* [Work to be completed]:
Write out again each line of the material below, unchanged, from the first one to the line that holds "at 0.5 eV: 52".

* [Material provided]:
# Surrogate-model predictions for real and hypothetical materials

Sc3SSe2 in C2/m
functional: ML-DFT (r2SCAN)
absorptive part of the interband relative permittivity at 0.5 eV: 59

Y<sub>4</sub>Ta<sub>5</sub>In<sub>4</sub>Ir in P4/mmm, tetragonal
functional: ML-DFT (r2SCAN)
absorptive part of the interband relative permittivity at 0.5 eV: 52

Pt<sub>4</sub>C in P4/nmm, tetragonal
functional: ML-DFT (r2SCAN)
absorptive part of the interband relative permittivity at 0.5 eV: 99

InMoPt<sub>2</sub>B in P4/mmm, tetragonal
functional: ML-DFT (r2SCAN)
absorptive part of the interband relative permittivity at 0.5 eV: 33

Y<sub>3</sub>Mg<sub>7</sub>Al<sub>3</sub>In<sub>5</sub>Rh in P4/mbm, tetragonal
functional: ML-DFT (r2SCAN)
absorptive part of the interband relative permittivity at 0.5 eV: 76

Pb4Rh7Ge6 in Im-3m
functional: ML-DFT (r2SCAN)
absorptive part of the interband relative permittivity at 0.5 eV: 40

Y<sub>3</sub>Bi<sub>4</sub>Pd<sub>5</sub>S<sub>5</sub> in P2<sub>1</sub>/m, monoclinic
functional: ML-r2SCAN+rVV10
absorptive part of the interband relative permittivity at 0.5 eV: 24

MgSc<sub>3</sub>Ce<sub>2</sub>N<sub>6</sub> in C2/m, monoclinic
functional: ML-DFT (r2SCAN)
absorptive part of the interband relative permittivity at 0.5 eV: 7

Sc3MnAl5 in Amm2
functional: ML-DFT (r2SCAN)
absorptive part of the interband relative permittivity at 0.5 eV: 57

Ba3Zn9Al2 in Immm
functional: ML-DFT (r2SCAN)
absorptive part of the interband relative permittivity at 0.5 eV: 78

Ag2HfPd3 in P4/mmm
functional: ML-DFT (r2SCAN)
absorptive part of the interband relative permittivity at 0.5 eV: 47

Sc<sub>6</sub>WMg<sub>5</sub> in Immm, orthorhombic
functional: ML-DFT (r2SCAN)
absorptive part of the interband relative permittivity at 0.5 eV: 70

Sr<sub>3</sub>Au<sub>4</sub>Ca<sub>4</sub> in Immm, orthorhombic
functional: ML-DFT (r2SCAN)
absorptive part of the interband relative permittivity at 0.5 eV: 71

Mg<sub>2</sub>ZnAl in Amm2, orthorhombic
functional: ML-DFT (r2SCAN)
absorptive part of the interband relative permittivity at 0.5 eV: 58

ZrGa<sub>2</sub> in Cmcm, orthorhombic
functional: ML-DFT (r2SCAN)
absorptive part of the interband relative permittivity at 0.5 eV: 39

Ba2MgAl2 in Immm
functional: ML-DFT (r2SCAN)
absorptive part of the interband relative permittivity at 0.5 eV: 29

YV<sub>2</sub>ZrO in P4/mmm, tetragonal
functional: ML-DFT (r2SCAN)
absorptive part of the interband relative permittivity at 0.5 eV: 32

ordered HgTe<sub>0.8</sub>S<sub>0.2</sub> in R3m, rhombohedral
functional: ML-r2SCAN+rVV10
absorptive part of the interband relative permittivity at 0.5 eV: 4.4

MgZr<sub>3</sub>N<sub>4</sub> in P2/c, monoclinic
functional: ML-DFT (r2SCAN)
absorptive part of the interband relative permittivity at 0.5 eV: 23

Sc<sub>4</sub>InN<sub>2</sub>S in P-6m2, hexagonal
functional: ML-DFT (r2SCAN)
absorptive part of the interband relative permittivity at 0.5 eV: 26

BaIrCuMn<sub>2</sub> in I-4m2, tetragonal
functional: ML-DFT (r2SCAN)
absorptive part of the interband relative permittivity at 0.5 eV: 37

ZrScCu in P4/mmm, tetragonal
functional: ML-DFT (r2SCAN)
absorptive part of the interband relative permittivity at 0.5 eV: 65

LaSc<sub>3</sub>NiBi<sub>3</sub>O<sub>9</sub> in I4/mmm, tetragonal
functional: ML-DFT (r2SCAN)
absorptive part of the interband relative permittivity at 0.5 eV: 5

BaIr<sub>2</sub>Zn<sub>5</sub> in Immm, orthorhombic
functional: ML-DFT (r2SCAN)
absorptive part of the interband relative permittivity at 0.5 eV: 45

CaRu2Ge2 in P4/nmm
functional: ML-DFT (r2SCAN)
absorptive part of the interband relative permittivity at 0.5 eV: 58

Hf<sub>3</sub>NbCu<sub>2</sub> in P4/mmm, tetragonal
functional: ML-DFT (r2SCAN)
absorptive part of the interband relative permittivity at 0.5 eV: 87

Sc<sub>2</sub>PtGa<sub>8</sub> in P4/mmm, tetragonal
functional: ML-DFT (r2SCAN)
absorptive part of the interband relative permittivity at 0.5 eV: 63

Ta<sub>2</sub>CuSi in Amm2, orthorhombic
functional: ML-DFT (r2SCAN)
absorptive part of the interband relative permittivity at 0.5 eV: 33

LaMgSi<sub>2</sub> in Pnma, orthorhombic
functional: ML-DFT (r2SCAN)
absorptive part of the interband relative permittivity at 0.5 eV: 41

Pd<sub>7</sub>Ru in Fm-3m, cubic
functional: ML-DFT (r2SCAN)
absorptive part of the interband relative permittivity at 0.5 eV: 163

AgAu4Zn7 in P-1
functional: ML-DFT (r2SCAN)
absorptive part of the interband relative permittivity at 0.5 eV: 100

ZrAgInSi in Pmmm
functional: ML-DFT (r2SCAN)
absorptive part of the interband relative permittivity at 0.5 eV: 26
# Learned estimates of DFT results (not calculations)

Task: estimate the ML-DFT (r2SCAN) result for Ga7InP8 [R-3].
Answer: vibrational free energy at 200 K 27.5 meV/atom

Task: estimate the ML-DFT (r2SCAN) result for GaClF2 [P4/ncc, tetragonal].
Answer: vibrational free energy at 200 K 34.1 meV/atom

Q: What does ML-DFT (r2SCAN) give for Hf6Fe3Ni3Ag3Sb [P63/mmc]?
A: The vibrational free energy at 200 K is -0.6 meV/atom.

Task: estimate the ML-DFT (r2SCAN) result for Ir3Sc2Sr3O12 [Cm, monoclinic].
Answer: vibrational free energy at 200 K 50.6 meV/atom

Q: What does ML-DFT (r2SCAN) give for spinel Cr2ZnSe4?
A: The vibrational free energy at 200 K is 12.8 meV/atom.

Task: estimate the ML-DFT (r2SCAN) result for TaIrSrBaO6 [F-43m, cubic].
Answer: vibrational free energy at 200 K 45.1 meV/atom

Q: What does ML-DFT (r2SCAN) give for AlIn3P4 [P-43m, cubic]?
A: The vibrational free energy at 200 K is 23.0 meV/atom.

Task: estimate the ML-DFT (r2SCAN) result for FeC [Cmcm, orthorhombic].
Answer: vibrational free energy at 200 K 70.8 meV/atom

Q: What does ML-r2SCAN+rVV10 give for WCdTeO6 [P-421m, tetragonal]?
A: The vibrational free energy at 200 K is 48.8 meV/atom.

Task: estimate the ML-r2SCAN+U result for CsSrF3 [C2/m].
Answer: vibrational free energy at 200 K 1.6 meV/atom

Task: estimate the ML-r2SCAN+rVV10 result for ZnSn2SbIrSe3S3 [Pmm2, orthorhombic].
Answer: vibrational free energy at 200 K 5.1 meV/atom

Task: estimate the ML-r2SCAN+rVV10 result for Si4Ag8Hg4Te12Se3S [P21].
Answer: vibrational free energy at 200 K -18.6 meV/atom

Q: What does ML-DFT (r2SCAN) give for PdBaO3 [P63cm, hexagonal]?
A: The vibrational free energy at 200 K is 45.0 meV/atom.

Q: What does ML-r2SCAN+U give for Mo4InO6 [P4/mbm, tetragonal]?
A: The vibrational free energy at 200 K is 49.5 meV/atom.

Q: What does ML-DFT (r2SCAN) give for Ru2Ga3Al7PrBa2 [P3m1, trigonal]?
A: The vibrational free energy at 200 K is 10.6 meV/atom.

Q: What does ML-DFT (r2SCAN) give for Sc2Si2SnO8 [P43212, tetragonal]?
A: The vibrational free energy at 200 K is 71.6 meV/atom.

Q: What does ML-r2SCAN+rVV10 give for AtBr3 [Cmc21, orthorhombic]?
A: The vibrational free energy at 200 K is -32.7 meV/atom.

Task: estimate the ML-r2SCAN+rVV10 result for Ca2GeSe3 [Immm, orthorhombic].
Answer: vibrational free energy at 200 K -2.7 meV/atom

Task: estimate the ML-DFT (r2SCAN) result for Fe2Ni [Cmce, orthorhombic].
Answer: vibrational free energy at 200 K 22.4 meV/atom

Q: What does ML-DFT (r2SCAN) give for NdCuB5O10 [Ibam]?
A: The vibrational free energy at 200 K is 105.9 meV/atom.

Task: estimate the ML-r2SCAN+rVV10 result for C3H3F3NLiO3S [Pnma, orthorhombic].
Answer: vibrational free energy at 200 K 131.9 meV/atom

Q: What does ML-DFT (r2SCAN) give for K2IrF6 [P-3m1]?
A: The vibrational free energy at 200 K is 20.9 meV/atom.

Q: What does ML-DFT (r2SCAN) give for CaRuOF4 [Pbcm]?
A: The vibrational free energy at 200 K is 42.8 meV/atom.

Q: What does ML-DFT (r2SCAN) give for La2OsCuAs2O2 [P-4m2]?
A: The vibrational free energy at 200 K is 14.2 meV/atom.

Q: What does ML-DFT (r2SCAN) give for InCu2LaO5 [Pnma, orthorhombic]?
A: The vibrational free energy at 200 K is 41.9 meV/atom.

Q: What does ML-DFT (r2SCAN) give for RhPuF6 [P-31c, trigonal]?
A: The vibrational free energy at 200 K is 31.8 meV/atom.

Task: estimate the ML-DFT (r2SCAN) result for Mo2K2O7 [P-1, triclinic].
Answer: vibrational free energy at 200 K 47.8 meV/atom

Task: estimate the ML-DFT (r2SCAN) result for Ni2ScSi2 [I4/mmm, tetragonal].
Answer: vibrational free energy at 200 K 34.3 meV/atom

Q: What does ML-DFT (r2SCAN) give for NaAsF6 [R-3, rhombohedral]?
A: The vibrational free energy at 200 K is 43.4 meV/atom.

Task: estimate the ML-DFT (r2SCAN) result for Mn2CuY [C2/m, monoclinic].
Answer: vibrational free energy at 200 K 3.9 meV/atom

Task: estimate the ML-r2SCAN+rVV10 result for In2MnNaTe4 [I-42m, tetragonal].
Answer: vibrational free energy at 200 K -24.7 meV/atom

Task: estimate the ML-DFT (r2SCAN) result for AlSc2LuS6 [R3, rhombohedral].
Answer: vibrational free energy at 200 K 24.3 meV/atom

* [Answer to this problem]:
# Surrogate-model predictions for real and hypothetical materials

Sc3SSe2 in C2/m
functional: ML-DFT (r2SCAN)
absorptive part of the interband relative permittivity at 0.5 eV: 59

Y<sub>4</sub>Ta<sub>5</sub>In<sub>4</sub>Ir in P4/mmm, tetragonal
functional: ML-DFT (r2SCAN)
absorptive part of the interband relative permittivity at 0.5 eV: 52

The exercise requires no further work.